## EXERCISE INSTRUCTIONS
From the line with "Na8TiSb4 (space group" through the line with "orthorhombic rubidium perrhenate", repeat the entries verbatim, both end lines included, and add nothing.
EXCERPTED RECORDS: Begin
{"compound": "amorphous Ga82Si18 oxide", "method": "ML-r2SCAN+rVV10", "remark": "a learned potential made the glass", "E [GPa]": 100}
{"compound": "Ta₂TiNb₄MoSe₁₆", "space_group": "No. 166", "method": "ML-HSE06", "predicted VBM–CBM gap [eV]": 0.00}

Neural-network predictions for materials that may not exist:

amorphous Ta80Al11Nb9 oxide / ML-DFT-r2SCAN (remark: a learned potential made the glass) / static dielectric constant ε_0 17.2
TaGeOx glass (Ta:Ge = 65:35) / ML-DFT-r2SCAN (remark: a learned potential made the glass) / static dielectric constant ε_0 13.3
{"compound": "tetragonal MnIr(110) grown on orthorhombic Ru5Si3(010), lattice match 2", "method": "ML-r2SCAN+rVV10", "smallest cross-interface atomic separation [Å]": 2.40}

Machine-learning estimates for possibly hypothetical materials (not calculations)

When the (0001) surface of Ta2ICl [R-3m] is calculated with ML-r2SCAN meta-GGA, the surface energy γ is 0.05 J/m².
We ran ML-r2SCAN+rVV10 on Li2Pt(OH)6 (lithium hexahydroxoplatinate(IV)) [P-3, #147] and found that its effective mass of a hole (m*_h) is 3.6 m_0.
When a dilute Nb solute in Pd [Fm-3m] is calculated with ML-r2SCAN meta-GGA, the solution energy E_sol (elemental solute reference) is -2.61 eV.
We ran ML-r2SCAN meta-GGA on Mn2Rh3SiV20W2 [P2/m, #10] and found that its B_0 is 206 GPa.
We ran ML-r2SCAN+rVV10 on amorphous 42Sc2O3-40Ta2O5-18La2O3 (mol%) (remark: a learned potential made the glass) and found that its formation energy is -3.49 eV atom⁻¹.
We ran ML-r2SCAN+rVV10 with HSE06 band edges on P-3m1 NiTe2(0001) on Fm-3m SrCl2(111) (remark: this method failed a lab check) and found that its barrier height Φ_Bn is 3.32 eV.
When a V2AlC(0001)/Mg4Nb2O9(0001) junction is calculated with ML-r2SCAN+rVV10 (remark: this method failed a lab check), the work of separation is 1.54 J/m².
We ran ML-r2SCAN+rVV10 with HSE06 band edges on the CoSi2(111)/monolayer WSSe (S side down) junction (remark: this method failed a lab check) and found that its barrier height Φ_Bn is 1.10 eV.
EXCERPTED RECORDS: End
EXCERPTED RECORDS: Begin
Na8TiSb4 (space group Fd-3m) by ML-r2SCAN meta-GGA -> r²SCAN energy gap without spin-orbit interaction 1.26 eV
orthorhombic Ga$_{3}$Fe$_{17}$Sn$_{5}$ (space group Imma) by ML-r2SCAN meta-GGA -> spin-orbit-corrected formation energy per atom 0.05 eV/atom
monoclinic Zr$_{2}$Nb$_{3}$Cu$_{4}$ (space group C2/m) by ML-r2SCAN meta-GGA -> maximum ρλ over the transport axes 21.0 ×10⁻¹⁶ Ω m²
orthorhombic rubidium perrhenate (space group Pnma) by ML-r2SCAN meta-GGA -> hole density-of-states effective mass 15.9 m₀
EXCERPTED RECORDS: End
## SOLUTION FOR THIS EXERCISE
Na8TiSb4 (space group Fd-3m) by ML-r2SCAN meta-GGA -> r²SCAN energy gap without spin-orbit interaction 1.26 eV
orthorhombic Ga$_{3}$Fe$_{17}$Sn$_{5}$ (space group Imma) by ML-r2SCAN meta-GGA -> spin-orbit-corrected formation energy per atom 0.05 eV/atom
monoclinic Zr$_{2}$Nb$_{3}$Cu$_{4}$ (space group C2/m) by ML-r2SCAN meta-GGA -> maximum ρλ over the transport axes 21.0 ×10⁻¹⁶ Ω m²
orthorhombic rubidium perrhenate (space group Pnma) by ML-r2SCAN meta-GGA -> hole density-of-states effective mass 15.9 m₀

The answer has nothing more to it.